Reproduce the top of the data verbatim, through and including the line that contains "Task: estimate the ML-r2SCAN+rVV10".

# Data for this exercise
^^^^
Output of a DFT surrogate for known or invented materials (not simulated directly):

Q: What does ML-r2SCAN give for Ti2HfCTe2 in Cmmm, orthorhombic?
A: The rigidity modulus is 52 GPa.

Task: estimate the ML-r2SCAN result for Ni5Rh4Ir in C2/m, monoclinic.
Answer: electrical resistivity at 300 K 14 uOhm cm

Task: estimate the ML-r2SCAN+rVV10 result for Ba2Sr2Sb2Te in P1, triclinic.
Answer: average lattice thermal conductivity κ_L at 300 K without isotope scattering (Boltzmann transport equation, r2SCAN) 1.3 W/(m·K)

Q: What does ML-GW (G0W0 from r2SCAN) give for Na2Ni3HfSe6 in R-3m?
A: The estimated band gap is 1.0 eV.

Q: What does an ML model of the study of a defect (r2SCAN, against HSE06's band edges, with one trapped carrier's self-interaction removed) give for Ni on S's site in Zn3GeS4 in P2/c (remark: further charges may be stable)?
A: The E_f(defect) at E_F = (E_V + E_C)/2 for the most favorable chemical potentials is 2.3 eV.

Q: What does ML-r2SCAN+rVV10 give for the interface between Cr(110) and Ti-terminated Ti3SiC2(0001) (remark: this method failed a lab check)?
A: The separation work is 4.5 J m⁻².

Q: What does ML-HSE06 give for a Si substitutional on Hf in HfO2 (hafnium dioxide) in P2_1/c, monoclinic (remark: further charges may be stable)?
A: The charge-state transition level (+1/0) referenced to the VBM is 0.8 eV.

Task: estimate the ML-r2SCAN result for Ge and Li on each other's sites in LiGaGe in P63mc (charge: 0).
Answer: site-exchange energy for two neighboring atoms 2.1 eV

ML-r2SCAN shifted to the HSE06 gap predicts that ZnB2O4 [Fd-3m] has a photovoltaic efficiency limit of a 0.5 μm film from direct optical transitions of 0 %. ML-r2SCAN shifted to the HSE06 gap predicts that K6Ir2O9 [Cm] has a photovoltaic efficiency limit of a 0.5 μm film from direct optical transitions of 19 %. ML-r2SCAN+rVV10 shifted to the HSE06 gap predicts that Pb2SnSe3 [Cmc21] has a photovoltaic efficiency limit of a 0.5 μm film from direct optical transitions of 23 %. ML-r2SCAN shifted to the HSE06 gap predicts that SrMg2Ti2O7 [Imm2] has a photovoltaic efficiency limit of a 0.5 μm film from direct optical transitions of 0 %. ML-r2SCAN+rVV10 shifted to the HSE06 gap predicts that AlSeF [P3m1] has a photovoltaic efficiency limit of a 0.5 μm film from direct optical transitions of 0 %. ML-r2SCAN+rVV10 shifted to the HSE06 gap predicts that Ag2CdGeSeS3 [P21] has a photovoltaic efficiency limit of a 0.5 μm film from direct optical transitions of 26 %. ML-r2SCAN shifted to the HSE06 gap gives K2BeGaO3 [R-3m] a photovoltaic efficiency limit of a 0.5 μm film from direct optical transitions of 0 %. ML-r2SCAN shifted to the HSE06 gap predicts that Mg8Cd8O15S [P1] has a photovoltaic efficiency limit of a 0.5 μm film from direct optical transitions of 12 %. ML-r2SCAN+rVV10 shifted to the HSE06 gap predicts that K5GeSb3 [P21/c] has a photovoltaic efficiency limit of a 0.5 μm film from direct optical transitions of 28 %. ML-r2SCAN+rVV10 shifted to the HSE06 gap predicts that HfGeSe4 [Cmc21] has a photovoltaic efficiency limit of a 0.5 μm film from direct optical transitions of 22 %. ML-r2SCAN shifted to the HSE06 gap predicts that Hf2ZrN4 [Cmcm] has a photovoltaic efficiency limit of a 0.5 μm film from direct optical transitions of 12 %. ML-r2SCAN shifted to the HSE06 gap predicts that wadeite-type Rb2TiSi3O9 has a photovoltaic efficiency limit of a 0.5 μm film from direct optical transitions of 0 %. ML-r2SCAN+U shifted to the HSE06 gap predicts that C2NiMnO6 [P21/c] has a photovoltaic efficiency limit of a 0.5 μm film from direct optical transitions of 0 %. ML-r2SCAN shifted to the HSE06 gap + spin-orbit coupling gives ZrNCl [Pmmn] a photovoltaic efficiency limit of a 0.5 μm film from direct optical transitions of 6 %. ML-r2SCAN shifted to the HSE06 gap predicts that Th6Pa2CoPt3Se24 [P-1] has a photovoltaic efficiency limit of a 0.5 μm film from direct optical transitions of 24 %. ML-r2SCAN+rVV10 shifted to the HSE06 gap predicts that KLiPtI6 [P312] has a photovoltaic efficiency limit of a 0.5 μm film from direct optical transitions of 21 %.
^^^^
# Task result
Output of a DFT surrogate for known or invented materials (not simulated directly):

Q: What does ML-r2SCAN give for Ti2HfCTe2 in Cmmm, orthorhombic?
A: The rigidity modulus is 52 GPa.

Task: estimate the ML-r2SCAN result for Ni5Rh4Ir in C2/m, monoclinic.
Answer: electrical resistivity at 300 K 14 uOhm cm

Task: estimate the ML-r2SCAN+rVV10 result for Ba2Sr2Sb2Te in P1, triclinic.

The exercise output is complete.